> _What is needed_:
The line with "0.83 eV | - |", the line with "-736.38 kJ/mol |", and all lines between them in the material below: return these exactly, and no others.

> _Records for the exercise_:

*** Begin section ***

First-principles data

| compound | space group | system | method | remark | result | lab value |
|---|---|---|---|---|---|---|
| β-Ag3VO4 | - | - | r²SCAN | - | ρ_calc 6.01 g/cm³; E_hull (compound itself excluded from the hull) 37 meV per atom; E_coh 4.29 eV/atom | - |
| Ca1 Fe1 Mn2 O10 Sr3 | I4mm, tetragonal | - | PBEsol+DMFT at 600 K | - | relative change in ρ at one-tenth of the assumed scattering rate 9 %; κel (DMFT, PM phase, T = 600 K) 1.8 W/(m K); paramagnetic PF (DMFT, 600 K) 0.4 μW/(cm K²) | - |
| chalcopyrite BeSiSb2 | - | - | HSE06+D3 | - | calculated band gap 0.83 eV | - |
| As1 In1 Te1 Zn1 | R3m, rhombohedral | - | HSEsol | - | ΔHf -0.45 eV/atom | - |
| La2NiGaSn5 | Amm2 | - | r²SCAN | - | ρ_calc 7.11 g/cm³; E_hull (compound itself excluded from the hull) 49 meV per atom; E_coh 4.07 eV/atom; DOS at the Fermi level 0.39 per eV per atom | - |
| Mg2 O8 Ti3 | P6_3mc, hexagonal | - | r2SCAN+U with the gap of HSE06 | - | lower wavelength bound of a waveguide's anomalous-dispersion regime 670 nm | - |
| Mg2Ni3O8 | R-3m | temperature: 300 | r2SCAN+U | - | lattice thermal conductivity along the most conductive direction at 300 K (BTE, r2SCAN+U) 44.37 W/(m K); average lattice thermal conductivity of the isotopically pure crystal at 300 K (BTE, r2SCAN+U) 34.96 W/(m K); Γ_4ph/Γ_total of heat-carrying phonons at 300 K (r2SCAN+U, BTE) 2.9 %; Λ50 (r2SCAN+U phonon BTE, 300 K) 84.2 nm; lattice thermal conductivity along the a axis at 300 K from the Boltzmann transport equation with r2SCAN+U 44.37 W/(m K); b-axis κL at 300 K from the phonon BTE with r2SCAN+U 44.37 W/(m K) | - |
| AgReO4 | I41/a | - | r2SCAN+rVV10 | - | ΔHf -1.43 eV/atom | formation enthalpy = -736.38 kJ/mol |
| Bi12 O20 Ru1 | I23, cubic | (100) slab | r²SCAN | may be polar | surface energy 0.62 J m-2 | - |
| Cd1 Cu2 S2 Se2 Si1 | C2, monoclinic | - | r²SCAN | - | κ_lat along the a axis at 300 K from the phonon Boltzmann equation in r2SCAN 3.05 W/(m K); lattice thermal conductivity along the b axis at 300 K (BTE, r2SCAN) 3.39 W/(m K); lattice thermal conductivity along [001] at 300 K obtained by solving the BTE with r2SCAN force constants 3.51 W/(m K); phonon mean free path at which the normalized cumulative κL reaches 0.5 (BTE with r2SCAN, T = 300 K) 118.6 nm; isotope-pure κph at T = 300 K, averaged over directions (BTE, r2SCAN) 3.31 W/(m K); four-phonon scattering fraction for heat-carrying modes at 300 K from the Boltzmann transport equation with r2SCAN 15.1 % | - |
| Ge1 O6 Rb2 Te1 | Fm-3m, cubic | - | r²SCAN | - | ΔHf -1.34 eV/atom | - |
| CaFe2O4-type CaGa2O4 | - | - | HSE06, on the structure from r2SCAN, of the electrons alone, at long wavelengths | - | Δn (HSE06) 0.037; HSE06 refractive index 1.950 | CaGa2O4 (phase not stated): refractive index = 1.778 (at 589 nm, greatest principal value) |
| LiNiC3O6 | P-31m | - | r2SCAN+U | - | V/N 17.5 Å³ per atom | - |
| Li2 O6 W1 Zr1 | R3, rhombohedral | (01-15) slab | PBEsol | - | surface energy 1.23 J m-2 | - |
| Pd3AgBi | P21/m | gap: HSE06 | Meep, on PBEsol | - | mask-induced best-focus difference between two pitches 7.9 nm; image contrast of the mask's dense lines 95.7 % | - |
| Cu6TaNbTe8 | P-4m2 | - | HSE06 with independent particles | - | electronic contribution to the relative permittivity from HSE06 bands at the independent-particle level 8.91; linear absorption coefficient at a wavelength of 248 nm from HSE06 hybrid-functional bands 71.86 per μm | - |
| Hf5C4N | Immm | - | r²SCAN | - | ρ_calc 12.87 g/cm³; E_hull (compound itself excluded from the hull) -2 meV per atom; E_coh 8.06 eV/atom; DOS at the Fermi level 0.14 per eV per atom | - |
| Ga1 O5 Sc1 Sr2 | Ima2, orthorhombic | - | r²SCAN | - | net spin moment 0.00 μB/atom | - |
| Na4 O4 Ti1 | P-1, triclinic | - | HSE06 | - | low-frequency dielectric constant 6.5 | - |
| Sc4NS3 | Cmmm | spin-orbit: if heavy | r²SCAN | - | ωln 27.2 meV; intrinsic London penetration depth from r²SCAN, with any correction for spin-orbit coupling 69 nm; intrinsic coherence length ξ0 (r²SCAN, SOC-corrected where applicable) 2156 nm; λ × mean-squared phonon energy from r2SCAN (SOC correction included, if any) 343 meV² | - |
| K1 O12 P4 Sc1 | C2/c, monoclinic | - | r2SCAN+rVV10 | - | ΔHf -2.63 eV/atom | - |
| As1 Se2 | C2, monoclinic | - | r2SCAN+rVV10 | - | ρ_calc 4.86 g/cm³; E_hull (compound itself excluded from the hull) 15 meV per atom; E_coh 2.91 eV/atom | - |
| As8 Ga7 In1 | F-43m, cubic | - | r²SCAN | - | V/N 23.4 Å³ per atom | - |
| α-quartz-type GaAsO4 | - | (01-12) slab | r²SCAN | - | surface energy 0.75 J m-2 | - |
| Ca3MnN3 | Cmcm | - | r²SCAN | - | V/N 15.2 Å³ per atom | - |
| B2 Cr1 O6 Sc1 | R-3, rhombohedral | - | Boltzmann equation in r2SCAN | - | r2SCAN BTE coherent share of κ_lat at 300 K 1.28 %; mean phonon Γ/ω at 300 K (r2SCAN BTE) 0.70 % | - |
| Co1 Fe6 Si1 | P4/mmm, tetragonal | - | r2SCAN, from the optical spectrum | - | plasma frequency of the conduction electrons 5.18 eV | - |
| Cd2 Mg2 Se1 Te3 | Cm, monoclinic | temperature: 300 | r2SCAN+rVV10 | - | lattice thermal conductivity along the most conductive direction at 300 K (BTE, r2SCAN) 4.52 W/(m K); isotope-pure κph at T = 300 K, averaged over directions (BTE, r2SCAN) 4.04 W/(m K); four-phonon scattering fraction for heat-carrying modes at 300 K from the Boltzmann transport equation with r2SCAN 20.0 %; phonon mean free path at which the normalized cumulative κL reaches 0.5 (BTE with r2SCAN, T = 300 K) 108.6 nm; κ_lat along the a axis at 300 K from the phonon Boltzmann equation in r2SCAN 3.39 W/(m K); lattice thermal conductivity along the b axis at 300 K (BTE, r2SCAN) 4.52 W/(m K) | - |
| CrVO4-III | - | - | r2SCAN+U | - | elastic shear modulus 63 GPa; Young's modulus 159 GPa | - |
| Co1 Hf4 Pt1 | I422, tetragonal | - | r²SCAN | - | maximum magnetic moment on an individual atom 0.93 μB; magnetization 0.00 T; magnitude of the spin polarization at the Fermi level 0.00 %; energy change from FM to the most stable non-FM ordering -5 meV per magnetic atom | - |
| As1 S1 Si1 | P-1, triclinic | (001) slab | r2SCAN+D4 | - | surface energy 0.12 J m-2 | - |
| Cu1 La1 O1 Te1 | P4/nmm, tetragonal | - | HSE06 | - | hole Fermi surface complexity factor (HSE06) 1.2; hole mass mh along the lowest-mass direction with the HSE06 hybrid functional 0.35 m0; largest eigenvalue of the HSE06 hole effective mass tensor 1.99 m0; HSE06 minimum direct VB1–VB2 splitting near the VBM 0.31 eV; assured p-type complexity factor at the HSE06 level 1.2; assured m*_DOS,h (HSE06) 0.54 m0 | - |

*** End section ***

> _Answer space_:
| chalcopyrite BeSiSb2 | - | - | HSE06+D3 | - | calculated band gap 0.83 eV | - |
| As1 In1 Te1 Zn1 | R3m, rhombohedral | - | HSEsol | - | ΔHf -0.45 eV/atom | - |
| La2NiGaSn5 | Amm2 | - | r²SCAN | - | ρ_calc 7.11 g/cm³; E_hull (compound itself excluded from the hull) 49 meV per atom; E_coh 4.07 eV/atom; DOS at the Fermi level 0.39 per eV per atom | - |
| Mg2 O8 Ti3 | P6_3mc, hexagonal | - | r2SCAN+U with the gap of HSE06 | - | lower wavelength bound of a waveguide's anomalous-dispersion regime 670 nm | - |
| Mg2Ni3O8 | R-3m | temperature: 300 | r2SCAN+U | - | lattice thermal conductivity along the most conductive direction at 300 K (BTE, r2SCAN+U) 44.37 W/(m K); average lattice thermal conductivity of the isotopically pure crystal at 300 K (BTE, r2SCAN+U) 34.96 W/(m K); Γ_4ph/Γ_total of heat-carrying phonons at 300 K (r2SCAN+U, BTE) 2.9 %; Λ50 (r2SCAN+U phonon BTE, 300 K) 84.2 nm; lattice thermal conductivity along the a axis at 300 K from the Boltzmann transport equation with r2SCAN+U 44.37 W/(m K); b-axis κL at 300 K from the phonon BTE with r2SCAN+U 44.37 W/(m K) | - |
| AgReO4 | I41/a | - | r2SCAN+rVV10 | - | ΔHf -1.43 eV/atom | formation enthalpy = -736.38 kJ/mol |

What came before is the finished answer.